_Task statement_:
Where the records below show a line containing "In 2.251 9.55 9.504", start copying; end with the line containing "Pd 6.765 7.901 11.643", and copy it too.

_Records_:

Ti 0 3.306 11.722
Li 2.24 1.658 11.816
In 0 6.404 11.813
Pd 2.24 11.13 11.837
In 0 0.043 11.865
Pd 2.24 4.765 11.896
Ti 0 15.8 11.941
Au 2.24 17.385 11.936
Ti 0 9.455 11.971
In 0 12.565 12.045
Li 2.24 14.195 11.976
Li 0 4.832 14.048
Ti 2.24 6.48 13.953
In 2.24 9.577 14.045
In 2.24 3.217 14.097
Pd 0 7.939 14.127
Pd 0 14.304 14.069
Ti 2.24 0.002 14.172
Au 0 1.586 14.167
Ti 2.24 12.629 14.202
Li 0 17.368 14.207
In 2.24 15.739 14.277
Li 2.24 7.81 6.211
Li 2.24 14.384 7.208
In 0 0.448 7.256
In 0 6.471 7.301
Au 2.24 10.793 7.507
In 0 12.4 7.483
Pd 2.24 17.8 7.489
Pd 2.24 4.872 7.558
Ti 0 9.354 7.577
Ti 0 3.462 7.808
Li 0 16.583 8.227
Ti 2.24 0.057 9.534
In 2.24 3.206 9.649
Ti 2.24 6.302 9.634
Ti 2.24 12.653 9.59
In 2.24 15.886 9.634
Pd 0 1.643 9.714
Pd 0 7.939 9.678
Au 0 14.185 9.718
Li 0 10.974 9.802
In 2.24 9.311 9.851
Ti 0 10.914 14.759
Pd 2.24 11.429 16.235
Ti 0 3.157 16.323
In 0 6.201 16.292
Pd 2.24 17.421 16.29
Au 2.24 4.6 16.363
Ti 0 15.936 16.45
Li 2.24 8.231 16.456
In 0 0.115 16.592
Ti 2.24 14.403 16.67
In 0 12.889 16.834
Li 2.24 1.485 17.653

A (01-14) slab (5 Au, 15 In, 10 Li, 10 Pd and 15 Ti atoms), relaxed in r2SCAN with the first 22 atoms held:
55
Lattice="4.4802 0 0 0 18.9724 0 0 0 25.7666" pbc="T T F"
Ti 0 3.306 11.722
Li 2.24 1.658 11.816
In 0 6.404 11.813
Pd 2.24 11.13 11.837
In 0 0.043 11.865
Pd 2.24 4.765 11.896
Ti 0 15.8 11.941
Au 2.24 17.385 11.936
Ti 0 9.455 11.971
In 0 12.565 12.045
Li 2.24 14.195 11.976
Li 0 4.832 14.048
Ti 2.24 6.48 13.953
In 2.24 9.577 14.045
In 2.24 3.217 14.097
Pd 0 7.939 14.127
Pd 0 14.304 14.069
Ti 2.24 0.002 14.172
Au 0 1.586 14.167
Ti 2.24 12.629 14.202
Li 0 17.368 14.207
In 2.24 15.739 14.277
Li 2.24 7.785 6.231
Li 2.24 14.4 7.207
In 0 0.365 7.3
In 0 6.458 7.318
Au 2.24 10.798 7.51
In 0 12.41 7.478
Pd 2.24 17.765 7.499
Pd 2.24 4.875 7.571
Ti 0 9.355 7.579
Ti 0 3.47 7.805
Li 0 16.527 8.194
Ti 2.24 0.05 9.527
Ti 2.24 6.302 9.633
Ti 2.24 12.655 9.587
In 2.24 15.886 9.637
Pd 0 1.651 9.713
In 2.24 3.207 9.651
Pd 0 7.943 9.678
Au 0 14.181 9.721
Li 0 10.982 9.797
In 2.24 9.315 9.851
Ti 0 10.923 14.736
Pd 2.24 11.42 16.241
Ti 0 3.157 16.323
In 0 6.205 16.291
Pd 2.24 17.428 16.289
Au 2.24 4.598 16.367
Ti 0 15.96 16.447
Li 2.24 8.243 16.454
In 0 0.119 16.598
Ti 2.24 14.393 16.679
In 0 12.883 16.823
Li 2.24 1.49 17.662

A (01-12) slab (4 Au, 12 In, 8 Li, 8 Pd and 12 Ti atoms), relaxed in r2SCAN with the first 17 atoms held:
44
Lattice="4.4802 0 0 0 13.3903 0 0 0 27.2578" pbc="T T F"
In 2.24 9.704 11.513
Ti 0 2.903 11.587
Pd 2.24 4.527 12.02
Li 0 11.243 12.005
Ti 2.24 12.828 12.465
In 0 5.81 12.694
Pd 0 0.755 13.115
Li 2.24 7.37 13.172
In 2.24 2.327 13.584
Ti 0 8.896 13.674
Au 2.24 10.391 14.197
Ti 2.24 5.152 14.749
In 0 11.952 14.675
Li 2.24 0.101 15.167
Pd 0 6.775 15.182
Ti 0 1.686 15.627
In 2.24 8.059 15.856
Ti 0 4.482 7.537
Li 2.24 9.321 7.687
Au 2.24 5.906 7.964
In 0 7.627 8.231
Ti 2.24 0.801 8.751
Pd 0 2.254 8.928
In 2.24 3.622 9.483
Ti 0 10.399 9.48
Pd 2.24 11.821 9.861
Li 0 5.253 10.083
In 0 13.378 10.418
Ti 2.24 6.772 10.467
Au 0 8.143 11.073
Pd 2.24 3.011 16.168
Li 0 9.607 16.256
In 0 4.499 16.651
Ti 2.24 11.216 16.948
Au 0 12.722 17.355
In 2.24 0.937 17.918
Ti 0 7.358 17.954
Pd 2.24 8.968 18.336
Ti 2.24 3.851 18.544
In 0 10.299 18.841
Li 0 1.859 19.216
Pd 0 5.055 19.269
Li 2.24 12.091 19.625
In 2.24 6.593 19.688

A (01-13) slab (12 Au, 36 In, 24 Li, 24 Pd and 36 Ti atoms), relaxed in r2SCAN with the first 54 atoms held:
132
Lattice="4.4802 0 0 -2.2401 47.8658 0 0 0 25.4625" pbc="T T F"
Ti 2.24 0.235 10.734
Ti 0 16.19 10.734
Ti 2.24 32.146 10.734
Pd 0 1.912 10.836
Pd 2.24 17.867 10.836
Pd 0 33.823 10.836
In 2.24 3.304 11.243
In 0 19.259 11.243
In 2.24 35.214 11.243
Li 0 4.927 11.402
Li 2.24 20.883 11.402
Li 0 36.838 11.402
Ti 2.24 6.522 11.592
Ti 0 22.477 11.592
Ti 2.24 38.433 11.592
Au 0 8.092 11.809
Au 2.24 24.047 11.809
Au 0 40.002 11.809
In 2.24 9.716 11.967
In 0 25.671 11.967
In 2.24 41.627 11.967
Li 0 11.323 12.144
Li 2.24 27.278 12.144
Li 0 43.233 12.144
Ti 2.24 12.967 12.281
Ti 0 28.923 12.281
Ti 2.24 44.878 12.281
Pd 0 14.387 12.657
Pd 2.24 30.342 12.657
Pd 0 46.298 12.657
In 0 0.066 12.805
In 2.24 16.021 12.805
In 0 31.977 12.805
Ti 0 3.066 13.388
Ti 2.24 19.021 13.388
Ti 0 34.976 13.388
Pd 2.24 4.743 13.49
Pd 0 20.698 13.49
Pd 2.24 36.653 13.49
In 0 6.134 13.896
In 2.24 22.09 13.896
In 0 38.045 13.896
Li 2.24 7.758 14.056
Li 0 23.713 14.056
Li 2.24 39.668 14.056
Ti 0 9.353 14.246
Ti 2.24 25.308 14.246
Ti 0 41.263 14.246
Au 2.24 10.922 14.462
Au 0 26.878 14.462
Au 2.24 42.833 14.462
In 0 12.547 14.621
In 2.24 28.502 14.621
In 0 44.457 14.621
Li 2.24 34.561 7.345
Li 2.24 2.639 7.355
Pd 0 9.051 7.506
Li 0 18.282 7.53
Li 2.24 7.359 7.608
In 2.24 10.571 7.551
Li 2.24 39.847 8.03
Li 0 23.996 8.095
In 0 1.01 8.208
In 0 32.929 8.212
In 2.24 16.792 8.311
Pd 0 15.166 8.441
Ti 2.24 13.763 8.474
Pd 2.24 31.225 8.512
Pd 0 47.18 8.511
Ti 2.24 19.682 9.028
Ti 0 3.759 9.056
Ti 0 35.682 9.064
Au 2.24 5.144 9.194
Au 0 21.134 9.221
In 2.24 22.86 9.204
Au 2.24 37.092 9.205
In 0 38.832 9.218
In 0 6.88 9.258
Ti 0 10.02 9.686
Ti 0 41.777 9.844
Ti 2.24 25.821 9.853
Ti 0 30.611 9.932
Ti 2.24 46.565 9.929
Pd 2.24 11.618 10.048
In 2.24 28.892 9.961
In 0 44.855 9.973
Pd 0 27.441 10.088
Pd 2.24 43.408 10.09
In 0 13.153 10.213
Li 2.24 14.101 14.704
Li 0 30.168 14.828
Li 2.24 46.117 14.828
Ti 0 15.732 15.073
Ti 2.24 31.726 15.063
Ti 0 47.679 15.063
Pd 0 1.205 15.233
Pd 0 33.117 15.233
In 2.24 2.791 15.376
Pd 2.24 17.175 15.382
In 2.24 34.704 15.377
In 0 18.719 15.492
Ti 2.24 20.203 15.911
Ti 0 21.905 16.004
Ti 2.24 5.914 16.11
Pd 0 7.53 16.142
Pd 2.24 23.446 16.126
Ti 2.24 37.844 16.118
Pd 0 39.462 16.14
In 0 25.058 16.645
In 2.24 9.077 16.667
In 2.24 41.028 16.68
Ti 2.24 12.114 16.812
Ti 0 28.21 16.794
Ti 2.24 44.153 16.787
Au 2.24 29.649 17.04
Au 0 45.606 17.042
Au 0 13.508 17.112
In 2.24 15.104 17.198
Ti 0 2.435 17.374
In 0 31.316 17.387
Ti 0 34.355 17.371
In 2.24 47.267 17.387
Li 0 16.945 17.706
Pd 2.24 3.796 17.836
Li 2.24 26.335 17.833
Pd 2.24 35.719 17.832
In 0 5.402 17.887
Li 0 10.344 17.923
In 0 37.328 17.889
Li 0 42.321 17.884
Li 2.24 0.515 18.584
Li 2.24 32.444 18.577

A (01-13) slab (12 Au, 36 In, 24 Li, 24 Pd and 36 Ti atoms), relaxed in r2SCAN with the first 54 atoms held:
132
Lattice="4.4802 0 0 -2.2401 47.8658 0 0 0 25.4625" pbc="T T F"
Ti 2.24 0.235 10.734
Ti 0 16.19 10.734
Ti 2.24 32.146 10.734
Pd 0 1.912 10.836
Pd 2.24 17.867 10.836
Pd 0 33.823 10.836
In 2.24 3.304 11.243
In 0 19.259 11.243
In 2.24 35.214 11.243
Li 0 4.927 11.402
Li 2.24 20.883 11.402
Li 0 36.838 11.402
Ti 2.24 6.522 11.592
Ti 0 22.477 11.592
Ti 2.24 38.433 11.592
Au 0 8.092 11.809
Au 2.24 24.047 11.809
Au 0 40.002 11.809
In 2.24 9.716 11.967
In 0 25.671 11.967
In 2.24 41.627 11.967
Li 0 11.323 12.144
Li 2.24 27.278 12.144
Li 0 43.233 12.144
Ti 2.24 12.967 12.281
Ti 0 28.923 12.281
Ti 2.24 44.878 12.281
Pd 0 14.387 12.657
Pd 2.24 30.342 12.657
Pd 0 46.298 12.657
In 0 0.066 12.805
In 2.24 16.021 12.805
In 0 31.977 12.805
Ti 0 3.066 13.388
Ti 2.24 19.021 13.388
Ti 0 34.976 13.388
Pd 2.24 4.743 13.49
Pd 0 20.698 13.49
Pd 2.24 36.653 13.49
In 0 6.134 13.896
In 2.24 22.09 13.896
In 0 38.045 13.896
Li 2.24 7.758 14.056
Li 0 23.713 14.056
Li 2.24 39.668 14.056
Ti 0 9.353 14.246
Ti 2.24 25.308 14.246
Ti 0 41.263 14.246
Au 2.24 10.922 14.462
Au 0 26.878 14.462
Au 2.24 42.833 14.462
In 0 12.547 14.621
In 2.24 28.502 14.621
In 0 44.457 14.621
Li 2.24 2.627 7.348
Li 2.24 34.551 7.342
Pd 0 9.041 7.512
Li 0 18.256 7.536
Li 2.24 7.357 7.59
In 2.24 10.554 7.556
In 0 1.007 8.209
Li 0 24.149 8.196
In 0 32.926 8.213
Li 2.24 40.05 8.159
In 2.24 16.775 8.321
Pd 0 15.163 8.445
Ti 2.24 13.76 8.472
Pd 2.24 31.231 8.513
Pd 0 47.187 8.511
Ti 2.24 19.673 9.025
Ti 0 3.757 9.051
Ti 0 35.68 9.06
Au 2.24 5.14 9.188
Au 0 21.133 9.225
In 2.24 22.862 9.2
Au 2.24 37.095 9.209
In 0 38.834 9.209
In 0 6.878 9.257
Ti 0 10.015 9.689
Ti 0 41.791 9.85
Ti 2.24 25.834 9.855
Pd 2.24 11.618 10.049
In 2.24 28.895 9.962
Ti 0 30.61 9.953
In 0 44.857 9.971
Ti 2.24 46.565 9.952
Pd 0 27.437 10.08
Pd 2.24 43.404 10.081
In 0 13.153 10.215
Li 2.24 14.099 14.704
Li 0 30.166 14.832
Li 2.24 46.115 14.834
Ti 0 15.732 15.073
Ti 2.24 31.728 15.067
Ti 0 47.681 15.069
Pd 0 1.201 15.237
Pd 0 33.113 15.237
In 2.24 2.79 15.368
Pd 2.24 17.171 15.382
In 2.24 34.704 15.37
In 0 18.719 15.479
Ti 2.24 20.2 15.942
Ti 0 21.919 15.995
Ti 2.24 5.908 16.097
Pd 0 7.529 16.139
Pd 2.24 23.464 16.119
Ti 2.24 37.835 16.104
Pd 0 39.458 16.138
In 2.24 9.066 16.647
In 0 25.063 16.652
In 2.24 41.012 16.653
Ti 2.24 12.106 16.815
Ti 0 28.208 16.795
Ti 2.24 44.145 16.789
Au 2.24 29.651 17.039
Au 0 45.605 17.041
Au 0 13.496 17.119
In 2.24 15.098 17.196
Ti 0 2.43 17.393
In 0 31.319 17.398
Ti 0 34.349 17.391
In 2.24 47.268 17.399
Li 0 16.955 17.697
Pd 2.24 3.798 17.82
Li 2.24 26.329 17.836
Pd 2.24 35.719 17.818
Li 0 42.272 17.849
In 0 5.385 17.876
Li 0 10.311 17.897
In 0 37.306 17.873
Li 2.24 0.495 18.621
Li 2.24 32.423 18.614

A (11-20) slab (15 Au, 45 In, 30 Li, 30 Pd and 45 Ti atoms), relaxed in r2SCAN:
165
Lattice="13.3903 0 0 -0.101 18.9721 0 0 0 23.6605" pbc="T T F"
Li 6.742 4.677 6.109
Li 2.184 4.761 6.084
Li 6.539 17.726 6.115
Li 11.165 17.686 6.168
Li 2.201 11.203 6.98
In 13.276 13.029 7.012
In 8.942 0.05 7.071
In 13.354 6.03 7.148
In 4.456 6.134 7.064
In 0.191 0.023 7.246
In 9.005 6.059 7.172
Li 8.944 9.717 7.158
In 8.866 12.98 7.242
Au 11.109 14.709 7.248
In 4.25 18.963 7.231
Ti -0.041 9.168 7.281
In 4.584 12.917 7.289
Au 6.706 1.798 7.35
Au 2.243 7.9 7.366
Ti 4.533 9.299 7.383
Pd 2.221 14.332 7.413
Pd 6.706 14.571 7.415
Ti 0.015 16.071 7.423
Ti 8.837 16.069 7.39
Pd 11.193 1.576 7.535
Pd 2.298 1.749 7.544
Ti 4.434 3.182 7.48
Ti 8.991 3.203 7.555
Pd 6.662 7.702 7.556
Pd 11.237 7.667 7.642
Ti 4.451 15.896 7.613
Ti 0.05 3.08 7.705
Au 0.072 11.213 9.178
Ti 11.103 12.701 9.188
Ti 8.978 7.894 9.346
Ti 6.708 0 9.405
Ti 2.213 6.186 9.438
In 11.189 9.675 9.376
Pd 4.448 11.081 9.362
Pd 8.958 11.222 9.389
Ti 6.648 12.715 9.384
Ti 2.422 12.845 9.39
Ti 11.438 0.127 9.501
Ti 6.774 6.233 9.498
Li -0.038 7.713 9.526
Li 4.507 7.761 9.511
In 2.251 9.55 9.504
In 6.729 9.641 9.474
Li 0.038 14.339 9.477
Ti 2.213 0.024 9.579
Li 4.468 1.538 9.642
Li 9.042 1.48 9.591
Ti 11.18 6.116 9.599
Li 8.865 14.336 9.587
In 2.263 15.945 9.612
In 6.615 15.948 9.614
In 11.143 15.969 9.614
Pd -0.01 17.428 9.611
Pd 4.436 17.531 9.614
Au 8.913 17.569 9.603
In 6.751 3.184 9.685
In 11.25 3.167 9.745
Au 4.465 4.73 9.651
Pd 8.965 4.712 9.684
Pd 0.063 4.754 9.668
In 2.189 3.139 9.771
Pd 6.765 7.901 11.643
Pd 11.194 8.072 11.598
Ti -0.016 9.558 11.608
Li 11.065 11.239 11.648
In 0.008 12.695 11.559
In 4.575 12.725 11.628
Au 2.186 7.874 11.717
Ti 8.868 9.524 11.712
Ti 4.604 9.582 11.678
Li 2.33 11.249 11.691
In 8.745 12.613 11.669
Pd 2.23 14.207 11.733
Au 11.09 14.185 11.725
Pd 6.725 14.335 11.728
In 0.174 0.071 11.804
In 13.229 6.306 11.848
In 4.521 6.407 11.841
Ti 4.38 15.791 11.772
Ti 0.111 15.898 11.775
Ti 8.875 15.873 11.794
Li 6.558 17.564 11.817
Li 11.202 17.558 11.807
In 4.318 -0.001 11.867
In 9.011 0.095 11.898
Au 6.679 1.541 11.899
Ti 4.469 3.181 11.923
Ti 9.114 3.221 11.895
Ti 13.352 3.199 11.92
Li 2.183 4.876 11.914
Li 6.816 4.859 11.885
In 9.076 6.406 11.878
Pd 11.261 1.576 11.992
Pd 2.278 1.743 12.062
In 6.74 9.564 13.844
In 11.104 9.572 13.833
Li -0.033 8.021 13.871
In 2.267 9.611 13.868
Pd 4.496 11.079 13.863
Au 0.011 11.181 13.852
Pd 8.924 11.16 13.921
Li 0.042 14.074 13.943
In 2.241 15.827 13.93
In 6.595 15.812 13.939
Ti 6.589 12.641 13.954
Ti 2.449 12.737 14.041
Li 8.851 14.142 13.957
In 11.142 15.824 13.953
Pd -0.041 17.368 14
Pd 4.452 17.402 14.039
In 6.743 3.256 14.08
Pd 8.969 4.754 14.06
Pd 0.047 4.927 14.13
Ti 11.116 6.383 14.128
Ti 6.963 6.478 14.135
Li 4.557 7.894 14.089
Ti 11.091 12.592 14.129
Au 8.865 17.4 14.078
Ti 2.183 18.791 14.131
Li 4.442 1.496 14.173
Li 9.024 1.518 14.212
In 11.238 3.317 14.162
In 2.273 3.394 14.246
Au 4.558 4.925 14.151
Ti 11.171 18.9 14.222
Ti 0.091 1.58 14.283
Ti 2.214 6.403 14.264
Ti 6.605 18.883 14.275
Ti 8.906 9.388 15.824
Pd 2.329 1.435 16.033
Ti 4.429 15.703 15.953
Pd 11.179 1.419 16.125
Pd 6.672 7.933 16.084
Pd 11.167 8.17 16.051
Ti -0.04 9.686 16.07
Ti 4.534 9.692 16.057
Pd 2.197 14.152 16.056
Pd 6.688 14.355 16.099
Ti -0.021 15.793 16.067
Ti 8.971 3.279 16.19
Au 2.29 8.335 16.24
Au 11.087 14.352 16.223
Ti 8.843 15.788 16.186
Au 6.729 1.725 16.29
Ti 4.504 3.235 16.263
In 0.011 6.671 16.269
In 4.586 12.611 16.27
In 8.714 12.564 16.301
Li 0.009 3.511 16.418
In 9.077 6.348 16.388
In -0.057 12.606 16.423
In 0.04 18.697 16.489
In 4.382 18.797 16.507
In 4.336 6.39 16.619
In 8.822 18.852 16.613
Li 2.278 11.263 17.344
Li 6.73 5.105 17.395
Li 11.015 11.318 17.354
Li 6.576 17.358 17.536
Li 11.13 17.369 17.505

_Exercise solution_:
In 2.251 9.55 9.504
In 6.729 9.641 9.474
Li 0.038 14.339 9.477
Ti 2.213 0.024 9.579
Li 4.468 1.538 9.642
Li 9.042 1.48 9.591
Ti 11.18 6.116 9.599
Li 8.865 14.336 9.587
In 2.263 15.945 9.612
In 6.615 15.948 9.614
In 11.143 15.969 9.614
Pd -0.01 17.428 9.611
Pd 4.436 17.531 9.614
Au 8.913 17.569 9.603
In 6.751 3.184 9.685
In 11.25 3.167 9.745
Au 4.465 4.73 9.651
Pd 8.965 4.712 9.684
Pd 0.063 4.754 9.668
In 2.189 3.139 9.771
Pd 6.765 7.901 11.643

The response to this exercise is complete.